*Exercise details:* Write out exactly the lines below that run from the one containing "1.98 Å (which" through the one containing "film) 0.07 eV", both included, with no other lines.

(Excerpted records begins)

First-principles data

compound; symmetry; system; theory; result
Ti5CuSb2; C2/c; point defect V_Ti× (15-fold site), 32-atom cell; DFT (LDA); density of states within about 0.4 eV of the Fermi energy 1.223 states/eV per atom
HfZrCN; P4mm; point defect V_Hf× (next to 4 C and 2 N), 48-atom cell; r²SCAN+SOC; density of states within about 0.4 eV of the Fermi energy 0.216 states/eV per atom
Au2Ag7; P-62m; point defect Zn_Ag (11-fold site), 1 in 21; optB88-vdW; density of states within about 0.4 eV of the Fermi energy 0.256 states/eV per atom
MgY3Ag4; P4/mmm; point defect V_Mg×, 32-atom cell; HSE12; density of states within about 0.4 eV of the Fermi energy 0.564 states/eV per atom
HfTa5W6; C2/m; neutral Ta vacancy (site 2 of 3), 24-atom cell; hybrid DFT (HSE06); density of states within about 0.4 eV of the Fermi energy 0.768 states/eV per atom
paramontroseite VO2; Pnma; -; DFT (PBEsol); "density of states within about 0.4 eV of the Fermi energy 0.511 states/eV per atom; spin polarization near EF 86.11 %; largest on-site spin moment 0.840 Bohr magnetons"
NbRuNiAl; I-4m2; point defect Ir_Ru, 1 in 8; DFT (PBEsol); density of states within about 0.4 eV of the Fermi energy 0.690 states/eV per atom
Hf2Fe2Zn; P4/mbm; point defect Co_Fe, 1 in 12; DFT (r2SCAN); "density of states within about 0.4 eV of the Fermi energy 0.737 states/eV per atom; spin polarization near EF -6.52 %; largest on-site spin moment 1.944 Bohr magnetons"
RhCu2Al3; P-3m1; neutral N interstitial, 36-atom cell; r²SCAN+D3(BJ); density of states within about 0.4 eV of the Fermi energy 0.253 states/eV per atom
D022 NbPd3; -; -; vdW-DF3-opt1; density of states within about 0.4 eV of the Fermi energy 0.518 states/eV per atom
NbS3-I; -; vanadium atom occupying a Nb lattice site (site 1 of 2), 1 in 8; rVV10; density of states within about 0.4 eV of the Fermi energy 0.201 states/eV per atom
Rh2Al5; P63/mmc; point defect W_Rh (12-fold site), 1 in 8; hybrid DFT (HSE06); density of states within about 0.4 eV of the Fermi energy 0.244 states/eV per atom
Nb3Rh; Pm-3n; Au substituting for Rh, 25% Au; v2-sregTM; density of states within about 0.4 eV of the Fermi energy 1.008 states/eV per atom
Ti2Cr2AlC3 MAX phase; -; point defect Hf_Ti, 25% Hf; hybrid DFT (HSE06); "density of states within about 0.4 eV of the Fermi energy 0.180 states/eV per atom; spin polarization near EF -0.41 %; net μ_spin per cell 9.48 Bohr magnetons; largest on-site spin moment 2.394 Bohr magnetons"
Ti2W3N5; P-6m2; neutral N vacancy (site 3 of 3), 40-atom cell; DFT (r2SCAN); density of states within about 0.4 eV of the Fermi energy 0.329 states/eV per atom
Hf2Ta3Nb2C7; I4mm; B substituting for C (site 6 of 7), 14.3% B; r²SCAN-L; density of states within about 0.4 eV of the Fermi energy 0.309 states/eV per atom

* Cs$_{5}$F$_{4}$Cl in C2/m, monoclinic: DD-r2SCANH computed band gap 8.9 eV
* BaRhSi2 in R-3m: M06-SX computed band gap 0.0 eV
* quaternary Heusler MnCoNiSn, +1% biaxial strain in the (001) plane, other dimensions held: HSE06 computed band gap 0.0 eV
* Zn$_{4}$InGaO$_{7}$ in P6$_{3}$/mmc, hexagonal, +2.4% biaxial strain in the (0001) plane: HSE06 computed band gap 2.7 eV; vs lab value: Zn4InGaO7 (amorphous): optical gap = 2.85 eV (298 K, nominal target composition, film Zn content differs, Tauc plot)
* MgVI$_{4}$ in P2/m, monoclinic: evGW@r2SCAN computed band gap 3.7 eV
* LiAg$_{3}$In$_{2}$Cl$_{6}$ in C2, monoclinic: HSE06 computed band gap 3.4 eV
* In$_{7}$SnPb in P312, trigonal: PBEsol computed band gap 0.0 eV
* H4PbNCl3 in R3: HSE06 computed band gap 3.5 eV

DFT results

Q: What does LAK ΔSCF on r2SCAN geometries give for an O atom (neighbours Ga at 1.86 Å (which has 4 O), Ga at 1.91 Å (5 O), In at 2.14 Å (5 O); 2.58 Å from the defect) at interstitial H (charge -1; as H on metal; nearest metals In at 1.8 Å, Ga at 2.1 Å, In at 2.3 Å, Ga at 3.3 Å and In at 3.4 Å) in amorphous ternary oxide containing indium and gallium in a mole ratio of 1 to 1 (remark: not checked against measurements; a learned potential made the glass; usually not the lowest form at this charge; without the cell's charged background, about 0.2 eV higher per unit of positive charge)?
A: The core-level O 1s binding-energy shift (relative to its element's mean in the defect-free film) is -0.68 eV.

Task: estimate the LAK ΔSCF on r2SCAN geometries result for an O atom (neighbours Zn at 1.91 Å (which has 4 O), Ga at 1.94 Å (4 O), Zn at 1.95 Å (4 O), Zn at 2.00 Å (3 O); 2.83 Å from the defect) at an O vacancy holding one H (charge +1; as H on metal; the missing O was bonded to 4 Zn; nearest metals Zn at 1.8 Å, Zn at 1.9 Å, Zn at 1.9 Å, Zn at 2.7 Å and Ga at 3.8 Å) in amorphous ternary oxide containing gallium and zinc in a mole ratio of 1 to 5 (remark: not checked against measurements; a learned potential made the glass; without the cell's charged background, about 0.2 eV higher per unit of positive charge).
Answer: core-level O 1s binding-energy shift (relative to its element's mean in the defect-free film) 0.83 eV

Q: What does HSE06 ΔSCF on r2SCAN+rVV10 geometries give for an O atom (in Cl2MoO; bonded to Mo) of reacted MoO2Cl2 (split into Cl2MoO (on N) and O (on Si)) on Si(100)-(2×1), with one NH2 and one H on each dimer, and every NH2 on the same side of the row (coverage 0.85 per nm²) (remark: not checked against measurements; other products may be lower)?
A: The core-level O 1s binding-energy shift (relative to O bonded to Mo in gaseous MoO2Cl2) is -3.76 eV.

Task: estimate the LAK ΔSCF on r2SCAN geometries result for an O atom (neighbours Zn at 1.88 Å (which has 4 O), In at 2.02 Å (5 O), In at 2.12 Å (6 O); 3.77 Å from the defect) at an O vacancy holding one H (charge +1; as H on metal; the missing O was bonded to 1 In, 1 Ga and 2 Zn; nearest metals Zn at 1.9 Å, In at 2.0 Å, Ga at 2.9 Å, Zn at 3.5 Å and Zn at 3.6 Å) in amorphous In-Ga-Zn oxide (In:Ga:Zn = 5:1:6) (remark: not checked against measurements; a learned potential made the glass; includes a lasting rearrangement of the glass; without the cell's charged background, about 0.2 eV higher per unit of positive charge).
Answer: core-level O 1s binding-energy shift (relative to its element's mean in the defect-free film) -0.67 eV

Task: estimate the PBEsol ΔSCF on r2SCAN+rVV10 geometries result for an O atom (in C5H6OZr; bonded to H and Zr, and to Zr of the surface) of the adsorbed product of the step (O)2Zr(C5H5)(NMe2)* + H2O → (O)2Zr(C5H5)(OH)* + HNMe2 (earlier: ZrCp(NMe2)3 binds at O-H and loses NMe2 as HNMe2, then the grafted group loses NMe2 as HNMe2 to another O-H) on hydroxylated monoclinic ZrO2(-111), with 4.5 bridging OH per nm² (coverage 0.75 per nm²) (remark: not checked against measurements; the product may have lower forms).
Answer: core-level O 1s binding-energy shift (relative to O bonded to 2 H in gaseous H2O) -4.03 eV

Task: estimate the PBEsol ΔSCF on r2SCAN geometries result for Zn on Y's site in cubic Y2O3 (space group Ia-3) (charge -1, on the Y site with 6 O at 2.28 Å, atom: O with 3 Y at 2.22 to 2.29 Å and 1 Zn at 2.27 Å, 2.3 Å from the defect) (remark: such values missed their lab check).
Answer: core-level O 1s binding-energy shift (relative to the perfect crystal) -0.61 eV

Q: What does r2SCAN ΔSCF give for an O atom (bonded to 3 Hf at 2.06 to 2.07 Å; 2.4 Å from the defect's centre; 3.9 Å into the amorphous HfO2 from the electrode's outer plane) at an O vacancy (1.8 Å into the amorphous HfO2 from the electrode's outer plane) in a stack of amorphous HfO₂ layer between (001)-oriented Ti₃AlC electrodes (remark: atoms' shifts narrowly missed their lab check; one small model of the interface; the stack's own moments are left out; the shift's zero is unsure by a few tenths of an eV)?
A: The core-level O 1s binding-energy shift (relative to the mean line 3 to 5.5 Å from the metal in the amorphous HfO2 without the defect) is -0.54 eV.

Q: What does r2SCAN ΔSCF on r2SCAN+rVV10 geometries give for an O atom (bonded to Ru) of intact adsorbed RuO4 on bare amorphous InGaZnO4 (coverage 0.86 per nm²) (remark: not checked against measurements; one small patch, and a learned potential made the glass; less sure, as electrons probably drifted into a level that the hole pulls down)?
A: The core-level O 1s binding-energy shift (relative to O bonded to Ru in gaseous RuO4) is -2.15 eV and the final-state (screening) part of the O 1s shift (relative to O bonded to Ru in gaseous RuO4) is -2.75 eV.

Q: What does HSE06 ΔSCF give for an O atom (bonded to 1 C at 1.47 Å and 1 Si at 1.64 Å with an angle of 115°; bonded to the added C; 0.8 Å into the amorphous SiO2 from the interface at the Si face (0001) of 4H-SiC) at interstitial C (charge 0; 1.0 Å into the amorphous SiO2 from the interface at the Si face (0001) of 4H-SiC) in a stack of SiO2 on the polar faces of 4H-SiC (remark: atoms' shifts narrowly missed their lab check; one small model of the interface; a bond of the stack has broken)?
A: The core-level O 1s binding-energy shift (relative to the mean line inside the amorphous SiO2 without the defect) is -0.91 eV.

Q: What does PBEsol ΔSCF on r2SCAN geometries give for an O atom (bonded to 1 Al at 1.84 Å and 2 Hf at 2.04 to 2.22 Å; bonded to the added Al; 2.0 Å into the monoclinic HfO2(010) from the electrode's outer plane) at Al on Ti's site (in the electrode's outer plane) in a stack of monoclinic HfO2(010) between TiN(001) electrodes with 3.7 more O per nm² (remark: atoms' shifts narrowly missed their lab check; one small model of the interface)?
A: The core-level O 1s binding-energy shift (relative to the same atom without the defect) is 0.25 eV, the initial-state part of the O 1s shift (relative to the same atom without the defect) is -0.19 eV and the final-state (screening) part of the O 1s shift (relative to the same atom without the defect) is 0.44 eV.

Task: estimate the LAK ΔSCF on r2SCAN geometries result for an O atom (neighbours Zn at 1.98 Å (which has 4 O), In at 2.14 Å (5 O), In at 2.15 Å (5 O), In at 2.22 Å (5 O); 2.43 Å from the defect) at an O vacancy holding one H (charge +1; as H on metal; the missing O was bonded to 4 In; nearest metals In at 2.1 Å, In at 2.1 Å, In at 2.4 Å, In at 2.5 Å and In at 3.6 Å) in amorphous In-Zn oxide (In:Zn = 1:1) (remark: not checked against measurements; a learned potential made the glass; without the cell's charged background, about 0.2 eV higher per unit of positive charge).
Answer: core-level O 1s binding-energy shift (relative to its element's mean in the defect-free film) 0.07 eV

Q: What does HSE06 ΔSCF give for an O atom (bonded to 2 Si at 1.62 to 1.64 Å with an angle of 145°; 4.3 Å from the defect's centre; 0.9 Å into the amorphous SiO2 from the interface) at an O vacancy (charge 0; 0.9 Å into the Si from the interface) in a stack of SiO2 on Si(001) (model 2) (remark: atoms' shifts narrowly missed their lab check; one small model of the interface)?
A: The core-level O 1s binding-energy shift (relative to the mean line inside the amorphous SiO2 without the defect) is -0.45 eV.

Q: What does r2SCAN ΔSCF on HSE06 geometries give for an O atom (bonded to 2 Si at 1.54 to 1.66 Å with an angle of 160°; 2.4 Å from the defect's centre; 2.8 Å into the amorphous SiO2 from the interface) at an O vacancy (charge +2; 0.4 Å into the amorphous SiO2 from the interface) in a stack of bilayer model 2 of a-SiO₂ on top of a-InGaZnO₄ (remark: atoms' shifts narrowly missed their lab check; one small model of the interface; includes a wider rearrangement of the stack; a final state kept from drawing electrons into an empty level)?
A: The core-level O 1s binding-energy shift (relative to the same atom without the defect) is 1.95 eV.

Task: estimate the HSE06 ΔSCF on r2SCAN geometries result for an O atom (neighbours In at 2.11 Å (which has 5 O), In at 2.14 Å (6 O), In at 2.18 Å (5 O); 2.56 Å from the defect) at an O vacancy (charge +2; the missing O was bonded to 1 In, 2 Ga and 1 Zn; nearest metals In at 2.2 Å, Ga at 2.2 Å, Ga at 2.4 Å, Zn at 3.1 Å and Ga at 3.2 Å) in a-In–Ga–Zn–O with cation ratio In:Ga:Zn = 4:2:3 (remark: not checked against measurements; a learned potential made the glass; the structure isn't a minimum in HSE06; without the cell's charged background, about 0.2 eV higher per unit of positive charge).
Answer: core-level O 1s binding-energy shift (relative to its element's mean in the defect-free film) 0.15 eV

Q: What does r2SCAN ΔSCF give for a B-for-Si substitution in α-quartz SiO₂ (space group P3₂21) (charge -1, atom: O with 1 B at 1.47 Å and 1 Si at 1.58 Å, 1.5 Å from the defect) (remark: such values missed their lab check)?
A: The core-level O 1s binding-energy shift (relative to the perfect crystal) is -2.15 eV, the initial-state part of the O 1s shift (relative to the perfect crystal) is -2.03 eV and the final-state (screening) part of the O 1s shift (relative to the perfect crystal) is -0.12 eV.

Q: What does HSE06 ΔSCF on r2SCAN geometries give for Rh on Hf's site in HfZrO4 (space group Pc) (polar orthorhombic phase, Hf and Zr in alternate (001) planes, charge -1, atom: O with 1 Hf at 2.02 Å and 2 Zr at 2.02 to 2.14 Å, 2.9 Å from the defect) (remark: such values missed their lab check)?
A: The core-level O 1s binding-energy shift (relative to the same site in the perfect crystal) is -0.72 eV and the core-level O 1s binding-energy shift (relative to the mean over O's sites in the perfect crystal) is -0.47 eV.

Q: What does LAK ΔSCF on r2SCAN geometries give for an O atom (neighbours In at 2.07 Å (which has 4 O), In at 2.15 Å (6 O), In at 2.20 Å (6 O); 2.83 Å from the defect) at an O vacancy (charge 0; the missing O was bonded to 2 In and 1 Ga; nearest metals Ga at 1.6 Å, In at 2.0 Å, In at 2.2 Å, Ga at 3.0 Å and In at 3.5 Å) in amorphous In-Ga oxide (In:Ga = 3:1) (remark: not checked against measurements; a learned potential made the glass)?
## 5-layer stack of MoS2 in AbA CaC AbA BaB AcA stacking, stacking listed bottom to top, anions in uppercase
rev-vdW-DF2 results
remark: not checked against measurements
valence band maximum relative to the vacuum above: -5.606 eV
conduction band minimum relative to the vacuum above: -4.664 eV

## monolayer PtSe2 on monolayer ZrS2 (parallel, AbC AbC stacking), bottom-up stacking notation, uppercase anions, strained into a commensurate 1×1 cell
rev-vdW-DF2 results
remark: not checked against measurements
valence band maximum relative to the vacuum above: -5.789 eV
conduction band minimum relative to the vacuum above: -5.443 eV

## a 4-layer stack of WSe2 in AbA CaC AbA BaB stacking, sites lettered from the bottom, anions in capitals
r2SCAN+rVV10 results
remark: not checked against measurements
valence band maximum relative to the vacuum above (at Γ): -5.103 eV
share of the valence band maximum on layer 1 from the bottom: 8 %
share of the valence band maximum on layer 2 from the bottom: 34 %
share of the valence band maximum on layer 3 from the bottom: 44 %
share of the valence band maximum on layer 4 from the bottom: 13 %
conduction band minimum relative to the vacuum above (at 0.53 of the way from Γ to K): -3.820 eV

## single-layer α-In2Se3, -1% in-plane biaxial strain, relaxed starting from a polar phase, metal coordination number 4 in the lower sublayer and 6 in the upper
DFT-PBEsol results
remark: not checked against measurements; another form is lower than the polar one
valence band maximum relative to the vacuum above: -6.269 eV
conduction band minimum relative to the vacuum above: -5.450 eV

## an NbOI2-type monolayer of NbOCl2, at -2% strain along the halogen-bridged axis with the other axis held, relaxed from a polar start
HSE06 on r2SCAN+rVV10 geometries results
remark: not checked against measurements
valence band maximum relative to the vacuum above (at S): -6.728 eV
conduction band minimum relative to the vacuum above (at Y): -4.892 eV

## 4-layer stack of BN in Ab Bc Ca Ac stacking, stacking listed bottom to top, anions in uppercase
HSE06 on r2SCAN+rVV10 geometries results
remark: not checked against measurements
valence band maximum relative to the vacuum above (at K): -6.393 eV
share of the valence band maximum on layer 1 from the bottom: 100 %
share of the valence band maximum on layer 2 from the bottom: 0.00 %
share of the valence band maximum on layer 3 from the bottom: 0.00 %
share of the valence band maximum on layer 4 from the bottom: 0.00 %
conduction band minimum relative to the vacuum above (at M): -0.982 eV

## few-layer WS2 (5 layers, AbA CaC AcA CbC BcB stacking order), stacking listed bottom to top, anions in uppercase
HSE06 on r2SCAN+rVV10 geometries results
remark: not checked against measurements
valence band maximum relative to the vacuum above (at Γ): -5.558 eV
share of the valence band maximum on layer 1 from the bottom: 5 %
share of the valence band maximum on layer 2 from the bottom: 20 %
share of the valence band maximum on layer 3 from the bottom: 34 %
share of the valence band maximum on layer 4 from the bottom: 32 %
share of the valence band maximum on layer 5 from the bottom: 8 %

## AbA-BcB-AbA-stacked WSe2/MoSe2/WSe2 heterotrilayer, bottom-up stacking notation, uppercase anions, strained into a commensurate 1×1 cell
optB86b-vdW results
remark: not checked against measurements
valence band maximum relative to the vacuum above: -5.128 eV
conduction band minimum relative to the vacuum above: -3.998 eV

## 4-layer stack of InSe in AbbA BccB CaaC AbbA stacking, stacking listed bottom to top, anions in uppercase
DFT (LDA) results
remark: not checked against measurements
valence band maximum relative to the vacuum above: -5.555 eV
conduction band minimum relative to the vacuum above: -4.884 eV

## vdW heterojunction of 1L HfSe2 on 1L GaSe with antiparallel AbbA-BaC stacking order, bottom-up stacking notation, uppercase anions, strained into a commensurate 1×1 cell
HSE06 on r2SCAN+rVV10 geometries results
remark: not checked against measurements
valence band maximum relative to the vacuum above (at Γ): -6.100 eV
share of the valence band maximum on layer 1 from the bottom: 0.00 %
share of the valence band maximum on layer 2 from the bottom: 100 %
conduction band minimum relative to the vacuum above (at M): -4.817 eV
share of the conduction band minimum on layer 1 from the bottom: 0.00 %
share of the conduction band minimum on layer 2 from the bottom: 100 %

## WS2/CuInP2Se6 heterostructure (monolayer on polar monolayer), 2×2 WS2 on the Cu side of a 1×1 polar layer strained to match, P toward WS2
r2SCAN+rVV10 results
remark: not checked against measurements
valence band maximum relative to the vacuum above (at Γ in the supercell's folded zone): -5.594 eV
share of the valence band maximum on layer 1 from the bottom: 100 %
share of the valence band maximum on layer 2 from the bottom: 0.00 %
conduction band minimum relative to the vacuum above (at Γ in the supercell's folded zone): -4.025 eV
share of the conduction band minimum on layer 1 from the bottom: 97 %
share of the conduction band minimum on layer 2 from the bottom: 3 %

## antiparallel-stacked ZrSe2 bilayer in the AbC AcB configuration, under -4% biaxial strain, stacking listed bottom to top, anions in uppercase
DFT (LDA) results
remark: not checked against measurements; rough, as the gap is nearly or fully closed
valence band maximum relative to the vacuum above: -5.173 eV
conduction band minimum relative to the vacuum above: -5.588 eV

## antiparallel bilayer of CdI2-type PbCl2 on InSe in AbbA CbA stacking, bottom-up stacking notation, uppercase anions, strained into a commensurate 1×1 cell
DFT (LDA) results
remark: not checked against measurements
valence band maximum relative to the vacuum above: -5.942 eV
conduction band minimum relative to the vacuum above: -4.611 eV

## vdW bilayer of Ga2S3 with α-In2Se3-type layers stacked AbBcA BaCcB and their four-coordinate sides pointing away from each other, stacking listed bottom to top, anions in uppercase
rev-vdW-DF2 results
remark: not checked against measurements
valence band maximum relative to the vacuum above: -5.501 eV
conduction band minimum relative to the vacuum above: -3.970 eV

## monolayer GeSe in the SnS structure, under +2% uniaxial strain along the armchair direction, zigzag lattice constant fixed, relaxed from a polar initial structure
HSE06 on r2SCAN+rVV10 geometries results
remark: not checked against measurements
valence band maximum relative to the vacuum above (at 0.76 of the way from Γ to X): -5.260 eV
conduction band minimum relative to the vacuum above (at 0.76 of the way from Γ to Y): -3.214 eV

## 3-layer stack of H-MoTe2 in AbA CaC AcA stacking, stacking listed bottom to top, anions in uppercase
HSE06 on r2SCAN+rVV10 geometries results
remark: not checked against measurements
valence band maximum relative to the vacuum above (at K): -5.154 eV
share of the valence band maximum on layer 1 from the bottom: 99 %
share of the valence band maximum on layer 2 from the bottom: 1 %
share of the valence band maximum on layer 3 from the bottom: 0.00 %
conduction band minimum relative to the vacuum above (at 0.60 of the way from Γ to K): -3.763 eV
share of the conduction band minimum on layer 1 from the bottom: 15 %

## parallel bilayer of CdI2-type ZnCl2 on H-MoTe2 in AbA BcA stacking, bottom-up stacking notation, uppercase anions, strained into a commensurate 1×1 cell
optB86b-vdW results
remark: not checked against measurements
valence band maximum relative to the vacuum above: -4.940 eV
conduction band minimum relative to the vacuum above: -3.797 eV

## polar AbA BcB configuration of parallel bilayer MoSe2, layers pressed together at 8 GPa, registry given from bottom to top, anions as capital letters
rev-vdW-DF2 results
remark: not checked against measurements
valence band maximum relative to the vacuum above: -4.898 eV
conduction band minimum relative to the vacuum above: -4.236 eV

## 4-layer stack of GaS in AbbA BccB CaaC AbbA stacking, stacking listed bottom to top, anions in uppercase
optB86b-vdW results
remark: not checked against measurements
valence band maximum relative to the vacuum above: -5.908 eV
conduction band minimum relative to the vacuum above: -4.127 eV

## stack of α-In2Se3-type Ga2Se3 (fourfold side down), α-In2Se3-type Ga2Se3 (fourfold side up) and α-In2Se3-type Ga2Se3 (fourfold side down) (bottom to top) in AbBcA BcAaB AbBcA stacking, stacking listed bottom to top, anions in uppercase
HSE06 on r2SCAN+rVV10 geometries results
remark: not checked against measurements
valence band maximum relative to the vacuum above (at 0.32 of the way from Γ to M): -6.600 eV
share of the valence band maximum on layer 1 from the bottom: 52 %
share of the valence band maximum on layer 2 from the bottom: 47 %
share of the valence band maximum on layer 3 from the bottom: 0.00 %
conduction band minimum relative to the vacuum above (at Γ): -4.992 eV
share of the conduction band minimum on layer 1 from the bottom: 18 %

## a parallel bilayer of SnS2 on ZrS2 in AbC BcA stacking, sites lettered from the bottom, anions in capitals, strained to a common lattice
rev-vdW-DF2 with spin-orbit coupling results
remark: not checked against measurements
valence band maximum relative to the vacuum above (at Γ): -6.633 eV
share of the valence band maximum on layer 1 from the bottom: 99 %
share of the valence band maximum on layer 2 from the bottom: 1 %
conduction band minimum relative to the vacuum above (at M): -5.637 eV
share of the conduction band minimum on layer 1 from the bottom: 68 %
share of the conduction band minimum on layer 2 from the bottom: 32 %

## 3-layer stack of WSi2N4 in AbBcBbA BcCaCcB CbBaBbC stacking, stacking listed bottom to top, anions in uppercase
rev-vdW-DF2 with spin-orbit coupling results
remark: not checked against measurements
valence band maximum relative to the vacuum above (at Γ): -5.219 eV
share of the valence band maximum on layer 1 from the bottom: 88 %
share of the valence band maximum on layer 2 from the bottom: 11 %
share of the valence band maximum on layer 3 from the bottom: 1 %
conduction band minimum relative to the vacuum above (at K): -3.319 eV
share of the conduction band minimum on layer 1 from the bottom: 0.00 %

## 1L-MoS2/1L-WS2/1L-MoS2 (AbA CaC AcA from the bottom), bottom-up stacking notation, uppercase anions, strained into a commensurate 1×1 cell
DFT (LDA) results
remark: not checked against measurements
valence band maximum relative to the vacuum above: -5.416 eV
conduction band minimum relative to the vacuum above: -4.438 eV

## antiparallel bilayer of PtS2 on H-MoTe2 in AbA CbA stacking, bottom-up stacking notation, uppercase anions, strained into a commensurate 1×1 cell
rev-vdW-DF2 with spin-orbit coupling results
remark: not checked against measurements
valence band maximum relative to the vacuum above (at K): -5.389 eV
share of the valence band maximum on layer 1 from the bottom: 97 %
share of the valence band maximum on layer 2 from the bottom: 3 %
conduction band minimum relative to the vacuum above (at 0.50 of the way from Γ to M): -4.791 eV
share of the conduction band minimum on layer 1 from the bottom: 16 %
share of the conduction band minimum on layer 2 from the bottom: 84 %

## antiparallel-stacked SnSe2 bilayer in the AbC AcB configuration, layers pressed together at 8 GPa, registry given from bottom to top, anions as capital letters
rev-vdW-DF2 results
remark: not checked against measurements
valence band maximum relative to the vacuum above: -5.757 eV
conduction band minimum relative to the vacuum above: -5.430 eV

## HfSe2 on ZrSe2 (antiparallel heterobilayer, AbC AcB stacking), bottom-up stacking notation, uppercase anions, strained into a commensurate 1×1 cell
DFT (LDA) results
remark: not checked against measurements
valence band maximum relative to the vacuum above: -5.466 eV
conduction band minimum relative to the vacuum above: -5.292 eV

## MoSSe/MoSe2 van der Waals bilayer (AbA CbC, upper layer ordered S-Mo-Se from the interface), bottom-up stacking notation, uppercase anions, strained into a commensurate 1×1 cell
rev-vdW-DF2 with spin-orbit coupling results
remark: not checked against measurements
valence band maximum relative to the vacuum above (at K): -4.781 eV
share of the valence band maximum on layer 1 from the bottom: 99 %
share of the valence band maximum on layer 2 from the bottom: 1 %
conduction band minimum relative to the vacuum above (at K): -4.011 eV
share of the conduction band minimum on layer 1 from the bottom: 0.00 %
share of the conduction band minimum on layer 2 from the bottom: 100 %

## bilayer of α-In2Se3-type In2S3 (fourfold side down) in AbBcA CaAbC stacking, stacking listed bottom to top, anions in uppercase
DFT (LDA) results
remark: not checked against measurements; rough, as the gap is nearly or fully closed; a layer's own planes slip at some shifts, so it may keep its form only by symmetry
valence band maximum relative to the vacuum above: -7.172 eV
conduction band minimum relative to the vacuum above: -7.212 eV

## a bilayer of H-WSTe (Te-W-S from the bottom) on WSe2 in AbA BcB stacking, sites lettered from the bottom, anions in capitals, strained to a common lattice
rev-vdW-DF2 with spin-orbit coupling results
remark: not checked against measurements
valence band maximum relative to the vacuum above (at 0.06 of the way from Γ to K): -5.948 eV
share of the valence band maximum on layer 1 from the bottom: 3 %
share of the valence band maximum on layer 2 from the bottom: 97 %
conduction band minimum relative to the vacuum above (at 0.56 of the way from Γ to K): -5.205 eV
share of the conduction band minimum on layer 1 from the bottom: 84 %
share of the conduction band minimum on layer 2 from the bottom: 16 %

## WSe2/In2S3 heterobilayer with polar α-In2Se3-type In2S3, 2×2/√3×√3 stacking, 30° rotation, mismatch taken up by the polar layer, its sixfold-coordinated side facing WSe2 and its dipole pointing away
r2SCAN+rVV10 results
remark: not checked against measurements; rough, as the gap is nearly or fully closed
valence band maximum relative to the vacuum above (at K in the supercell's folded zone): -5.348 eV
share of the valence band maximum on layer 1 from the bottom: 0.00 %
share of the valence band maximum on layer 2 from the bottom: 100 %
conduction band minimum relative to the vacuum above (at Γ in the supercell's folded zone): -5.330 eV
share of the conduction band minimum on layer 1 from the bottom: 73 %
share of the conduction band minimum on layer 2 from the bottom: 27 %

(Excerpted records ends)

*Your solution:*
Task: estimate the LAK ΔSCF on r2SCAN geometries result for an O atom (neighbours Zn at 1.98 Å (which has 4 O), In at 2.14 Å (5 O), In at 2.15 Å (5 O), In at 2.22 Å (5 O); 2.43 Å from the defect) at an O vacancy holding one H (charge +1; as H on metal; the missing O was bonded to 4 In; nearest metals In at 2.1 Å, In at 2.1 Å, In at 2.4 Å, In at 2.5 Å and In at 3.6 Å) in amorphous In-Zn oxide (In:Zn = 1:1) (remark: not checked against measurements; a learned potential made the glass; without the cell's charged background, about 0.2 eV higher per unit of positive charge).
Answer: core-level O 1s binding-energy shift (relative to its element's mean in the defect-free film) 0.07 eV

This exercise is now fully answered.